Below are records; write all of them out exactly.

(Collected data)
- Opening Delimiter -
Calculated properties

Q: What does r2SCAN give for Ga4Au4Ba3 (Immm, #71)?
A: The reflectivity for light of wavelength 450 nm is 57 %, the reflectivity for light of wavelength 550 nm is 59 %, the reflectivity for light of wavelength 633 nm is 62 % and the reflectivity for light of wavelength 650 nm is 62 %.

Task: estimate the r2SCAN result for Ga4Ni5Ca2 (Fmmm, #69).
Answer: reflectivity for light of wavelength 450 nm 42 %, reflectivity for light of wavelength 550 nm 53 %, reflectivity for light of wavelength 633 nm 59 % and reflectivity for light of wavelength 650 nm 60 %

Task: estimate the r2SCAN result for Fe2Cr (I4/mmm, #139).
Answer: reflectivity for light of wavelength 450 nm 55 %, reflectivity for light of wavelength 550 nm 53 %, reflectivity for light of wavelength 633 nm 52 % and reflectivity for light of wavelength 650 nm 52 %

Task: estimate the r2SCAN result for AlPd12Zr3 (P4/mmm, #123).
Answer: reflectivity for light of wavelength 450 nm 65 %, reflectivity for light of wavelength 550 nm 64 %, reflectivity for light of wavelength 633 nm 61 % and reflectivity for light of wavelength 650 nm 60 %

Task: estimate the r2SCAN result for GaPtTa6 (Pm-3, #200).
Answer: reflectivity for light of wavelength 450 nm 59 %, reflectivity for light of wavelength 550 nm 64 %, reflectivity for light of wavelength 633 nm 63 % and reflectivity for light of wavelength 650 nm 64 %

Task: estimate the r2SCAN result for CaY3Pt4 (I4/mmm).
Answer: reflectivity for light of wavelength 450 nm 38 %, reflectivity for light of wavelength 550 nm 54 %, reflectivity for light of wavelength 633 nm 60 % and reflectivity for light of wavelength 650 nm 60 %

Task: estimate the r2SCAN result for Au5Pd2Li (I4/mmm, #139).
Answer: reflectivity for light of wavelength 450 nm 54 %, reflectivity for light of wavelength 550 nm 62 %, reflectivity for light of wavelength 633 nm 66 % and reflectivity for light of wavelength 650 nm 67 %

Task: estimate the r2SCAN result for HfNiAl2 (Cmcm).
Answer: reflectivity for light of wavelength 450 nm 46 %, reflectivity for light of wavelength 550 nm 54 %, reflectivity for light of wavelength 633 nm 55 % and reflectivity for light of wavelength 650 nm 55 %

Q: What does r2SCAN give for SrSi (Cmcm, #63)?
A: The reflectivity for light of wavelength 450 nm is 41 %, the reflectivity for light of wavelength 550 nm is 36 %, the reflectivity for light of wavelength 633 nm is 34 % and the reflectivity for light of wavelength 650 nm is 34 %.

Q: What does r²SCAN+rVV10 give for IrBaSb2 (R-3m, #166)?
A: The reflectivity for light of wavelength 450 nm is 37 %, the reflectivity for light of wavelength 550 nm is 39 %, the reflectivity for light of wavelength 633 nm is 35 % and the reflectivity for light of wavelength 650 nm is 34 %.

Task: estimate the r2SCAN result for Re7U4Si6 (Im-3m, #229).
Answer: reflectivity for light of wavelength 450 nm 56 %, reflectivity for light of wavelength 550 nm 56 %, reflectivity for light of wavelength 633 nm 57 % and reflectivity for light of wavelength 650 nm 56 %

Task: estimate the r²SCAN+rVV10 result for Bi2Pt (Pnnm, #58).
Answer: reflectivity for light of wavelength 450 nm 64 %, reflectivity for light of wavelength 550 nm 62 %, reflectivity for light of wavelength 633 nm 60 % and reflectivity for light of wavelength 650 nm 60 %

Task: estimate the r2SCAN result for Am (Fm-3m, #225).
Answer: reflectivity for light of wavelength 450 nm 56 %, reflectivity for light of wavelength 550 nm 56 %, reflectivity for light of wavelength 633 nm 55 % and reflectivity for light of wavelength 650 nm 55 %

Q: What does r2SCAN give for Mg2Pd3P2 (C2/m)?
A: The reflectivity for light of wavelength 450 nm is 40 %, the reflectivity for light of wavelength 550 nm is 47 %, the reflectivity for light of wavelength 633 nm is 48 % and the reflectivity for light of wavelength 650 nm is 49 %.

Q: What does r2SCAN give for InZn3Pd4Sr2 (P-4m2, #115)?
A: The reflectivity for light of wavelength 450 nm is 51 %, the reflectivity for light of wavelength 550 nm is 67 %, the reflectivity for light of wavelength 633 nm is 71 % and the reflectivity for light of wavelength 650 nm is 70 %.

Q: What does r2SCAN give for GaFe3Nb2 (P63/mmc, #194)?
A: The reflectivity for light of wavelength 450 nm is 56 %, the reflectivity for light of wavelength 550 nm is 56 %, the reflectivity for light of wavelength 633 nm is 58 % and the reflectivity for light of wavelength 650 nm is 58 %.

Q: What does r2SCAN give for Nd3Ni6Si2 (Im-3m)?
A: The reflectivity for light of wavelength 450 nm is 49 %, the reflectivity for light of wavelength 550 nm is 63 %, the reflectivity for light of wavelength 633 nm is 69 % and the reflectivity for light of wavelength 650 nm is 69 %.

Q: What does r2SCAN give for CuRu2Sc3 (P4/mmm, #123)?
A: The reflectivity for light of wavelength 450 nm is 46 %, the reflectivity for light of wavelength 550 nm is 46 %, the reflectivity for light of wavelength 633 nm is 45 % and the reflectivity for light of wavelength 650 nm is 46 %.

Q: What does r2SCAN give for Ga2Au10Ca (Fmmm, #69)?
A: The reflectivity for light of wavelength 450 nm is 61 %, the reflectivity for light of wavelength 550 nm is 75 %, the reflectivity for light of wavelength 633 nm is 75 % and the reflectivity for light of wavelength 650 nm is 75 %.

Task: estimate the r2SCAN result for Ni4Y3B4N3 (I4/mmm, #139).
Answer: reflectivity for light of wavelength 450 nm 37 %, reflectivity for light of wavelength 550 nm 40 %, reflectivity for light of wavelength 633 nm 39 % and reflectivity for light of wavelength 650 nm 39 %

Q: What does r2SCAN give for Zn5Au12Sr2 (R-3m, #166)?
A: The reflectivity for light of wavelength 450 nm is 63 %, the reflectivity for light of wavelength 550 nm is 77 %, the reflectivity for light of wavelength 633 nm is 80 % and the reflectivity for light of wavelength 650 nm is 81 %.

Q: What does r2SCAN give for Hf4C3As (P63/mmc, #194)?
A: The reflectivity for light of wavelength 450 nm is 39 %, the reflectivity for light of wavelength 550 nm is 38 %, the reflectivity for light of wavelength 633 nm is 43 % and the reflectivity for light of wavelength 650 nm is 45 %.

Q: What does r²SCAN+rVV10 give for AgGeTeSe (P4mm, #99)?
A: The reflectivity for light of wavelength 450 nm is 41 %, the reflectivity for light of wavelength 550 nm is 47 %, the reflectivity for light of wavelength 633 nm is 29 % and the reflectivity for light of wavelength 650 nm is 27 %.

Q: What does r2SCAN give for SnAuSc4N2 (P-6m2, #187)?
A: The reflectivity for light of wavelength 450 nm is 38 %, the reflectivity for light of wavelength 550 nm is 43 %, the reflectivity for light of wavelength 633 nm is 55 % and the reflectivity for light of wavelength 650 nm is 57 %.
- Closing Delimiter -
_RESULT OF THIS TASK_
Calculated properties

Q: What does r2SCAN give for Ga4Au4Ba3 (Immm, #71)?
A: The reflectivity for light of wavelength 450 nm is 57 %, the reflectivity for light of wavelength 550 nm is 59 %, the reflectivity for light of wavelength 633 nm is 62 % and the reflectivity for light of wavelength 650 nm is 62 %.

Task: estimate the r2SCAN result for Ga4Ni5Ca2 (Fmmm, #69).
Answer: reflectivity for light of wavelength 450 nm 42 %, reflectivity for light of wavelength 550 nm 53 %, reflectivity for light of wavelength 633 nm 59 % and reflectivity for light of wavelength 650 nm 60 %

Task: estimate the r2SCAN result for Fe2Cr (I4/mmm, #139).
Answer: reflectivity for light of wavelength 450 nm 55 %, reflectivity for light of wavelength 550 nm 53 %, reflectivity for light of wavelength 633 nm 52 % and reflectivity for light of wavelength 650 nm 52 %

Task: estimate the r2SCAN result for AlPd12Zr3 (P4/mmm, #123).
Answer: reflectivity for light of wavelength 450 nm 65 %, reflectivity for light of wavelength 550 nm 64 %, reflectivity for light of wavelength 633 nm 61 % and reflectivity for light of wavelength 650 nm 60 %

Task: estimate the r2SCAN result for GaPtTa6 (Pm-3, #200).
Answer: reflectivity for light of wavelength 450 nm 59 %, reflectivity for light of wavelength 550 nm 64 %, reflectivity for light of wavelength 633 nm 63 % and reflectivity for light of wavelength 650 nm 64 %

Task: estimate the r2SCAN result for CaY3Pt4 (I4/mmm).
Answer: reflectivity for light of wavelength 450 nm 38 %, reflectivity for light of wavelength 550 nm 54 %, reflectivity for light of wavelength 633 nm 60 % and reflectivity for light of wavelength 650 nm 60 %

Task: estimate the r2SCAN result for Au5Pd2Li (I4/mmm, #139).
Answer: reflectivity for light of wavelength 450 nm 54 %, reflectivity for light of wavelength 550 nm 62 %, reflectivity for light of wavelength 633 nm 66 % and reflectivity for light of wavelength 650 nm 67 %

Task: estimate the r2SCAN result for HfNiAl2 (Cmcm).
Answer: reflectivity for light of wavelength 450 nm 46 %, reflectivity for light of wavelength 550 nm 54 %, reflectivity for light of wavelength 633 nm 55 % and reflectivity for light of wavelength 650 nm 55 %

Q: What does r2SCAN give for SrSi (Cmcm, #63)?
A: The reflectivity for light of wavelength 450 nm is 41 %, the reflectivity for light of wavelength 550 nm is 36 %, the reflectivity for light of wavelength 633 nm is 34 % and the reflectivity for light of wavelength 650 nm is 34 %.

Q: What does r²SCAN+rVV10 give for IrBaSb2 (R-3m, #166)?
A: The reflectivity for light of wavelength 450 nm is 37 %, the reflectivity for light of wavelength 550 nm is 39 %, the reflectivity for light of wavelength 633 nm is 35 % and the reflectivity for light of wavelength 650 nm is 34 %.

Task: estimate the r2SCAN result for Re7U4Si6 (Im-3m, #229).
Answer: reflectivity for light of wavelength 450 nm 56 %, reflectivity for light of wavelength 550 nm 56 %, reflectivity for light of wavelength 633 nm 57 % and reflectivity for light of wavelength 650 nm 56 %

Task: estimate the r²SCAN+rVV10 result for Bi2Pt (Pnnm, #58).
Answer: reflectivity for light of wavelength 450 nm 64 %, reflectivity for light of wavelength 550 nm 62 %, reflectivity for light of wavelength 633 nm 60 % and reflectivity for light of wavelength 650 nm 60 %

Task: estimate the r2SCAN result for Am (Fm-3m, #225).
Answer: reflectivity for light of wavelength 450 nm 56 %, reflectivity for light of wavelength 550 nm 56 %, reflectivity for light of wavelength 633 nm 55 % and reflectivity for light of wavelength 650 nm 55 %

Q: What does r2SCAN give for Mg2Pd3P2 (C2/m)?
A: The reflectivity for light of wavelength 450 nm is 40 %, the reflectivity for light of wavelength 550 nm is 47 %, the reflectivity for light of wavelength 633 nm is 48 % and the reflectivity for light of wavelength 650 nm is 49 %.

Q: What does r2SCAN give for InZn3Pd4Sr2 (P-4m2, #115)?
A: The reflectivity for light of wavelength 450 nm is 51 %, the reflectivity for light of wavelength 550 nm is 67 %, the reflectivity for light of wavelength 633 nm is 71 % and the reflectivity for light of wavelength 650 nm is 70 %.

Q: What does r2SCAN give for GaFe3Nb2 (P63/mmc, #194)?
A: The reflectivity for light of wavelength 450 nm is 56 %, the reflectivity for light of wavelength 550 nm is 56 %, the reflectivity for light of wavelength 633 nm is 58 % and the reflectivity for light of wavelength 650 nm is 58 %.

Q: What does r2SCAN give for Nd3Ni6Si2 (Im-3m)?
A: The reflectivity for light of wavelength 450 nm is 49 %, the reflectivity for light of wavelength 550 nm is 63 %, the reflectivity for light of wavelength 633 nm is 69 % and the reflectivity for light of wavelength 650 nm is 69 %.

Q: What does r2SCAN give for CuRu2Sc3 (P4/mmm, #123)?
A: The reflectivity for light of wavelength 450 nm is 46 %, the reflectivity for light of wavelength 550 nm is 46 %, the reflectivity for light of wavelength 633 nm is 45 % and the reflectivity for light of wavelength 650 nm is 46 %.

Q: What does r2SCAN give for Ga2Au10Ca (Fmmm, #69)?
A: The reflectivity for light of wavelength 450 nm is 61 %, the reflectivity for light of wavelength 550 nm is 75 %, the reflectivity for light of wavelength 633 nm is 75 % and the reflectivity for light of wavelength 650 nm is 75 %.

Task: estimate the r2SCAN result for Ni4Y3B4N3 (I4/mmm, #139).
Answer: reflectivity for light of wavelength 450 nm 37 %, reflectivity for light of wavelength 550 nm 40 %, reflectivity for light of wavelength 633 nm 39 % and reflectivity for light of wavelength 650 nm 39 %

Q: What does r2SCAN give for Zn5Au12Sr2 (R-3m, #166)?
A: The reflectivity for light of wavelength 450 nm is 63 %, the reflectivity for light of wavelength 550 nm is 77 %, the reflectivity for light of wavelength 633 nm is 80 % and the reflectivity for light of wavelength 650 nm is 81 %.

Q: What does r2SCAN give for Hf4C3As (P63/mmc, #194)?
A: The reflectivity for light of wavelength 450 nm is 39 %, the reflectivity for light of wavelength 550 nm is 38 %, the reflectivity for light of wavelength 633 nm is 43 % and the reflectivity for light of wavelength 650 nm is 45 %.

Q: What does r²SCAN+rVV10 give for AgGeTeSe (P4mm, #99)?
A: The reflectivity for light of wavelength 450 nm is 41 %, the reflectivity for light of wavelength 550 nm is 47 %, the reflectivity for light of wavelength 633 nm is 29 % and the reflectivity for light of wavelength 650 nm is 27 %.

Q: What does r2SCAN give for SnAuSc4N2 (P-6m2, #187)?
A: The reflectivity for light of wavelength 450 nm is 38 %, the reflectivity for light of wavelength 550 nm is 43 %, the reflectivity for light of wavelength 633 nm is 55 % and the reflectivity for light of wavelength 650 nm is 57 %.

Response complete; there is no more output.